For this exercise, output every line of the data as it stands.

SOURCE MATERIAL
*** Block opens ***

# Neural-network predictions

1. monoclinic RuPbO₃ [C2/c]: ML-DFT-HSE06 estimated bandgap 0.66 eV
2. K8SrInAgS2Cl10 [P-1]: ML-r²SCAN+rVV10 electron effective mass 0.71 m_0
3. monoclinic Ba₂Pd₃As₂ [P2₁/c]: ML-DFT-r2SCAN shear modulus of elasticity 22.2 GPa
4. amorphous Zn0.8Be0.2O1 on InGaSb2: ML-r²SCAN with hybrid band edges (remark: a learned potential made the glass; this method failed a lab check) conduction-band edge of the insulator above that of the semiconductor 0.96 eV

*** Block closes ***

TASK OUTPUT
# Neural-network predictions

1. monoclinic RuPbO₃ [C2/c]: ML-DFT-HSE06 estimated bandgap 0.66 eV
2. K8SrInAgS2Cl10 [P-1]: ML-r²SCAN+rVV10 electron effective mass 0.71 m_0
3. monoclinic Ba₂Pd₃As₂ [P2₁/c]: ML-DFT-r2SCAN shear modulus of elasticity 22.2 GPa
4. amorphous Zn0.8Be0.2O1 on InGaSb2: ML-r²SCAN with hybrid band edges (remark: a learned potential made the glass; this method failed a lab check) conduction-band edge of the insulator above that of the semiconductor 0.96 eV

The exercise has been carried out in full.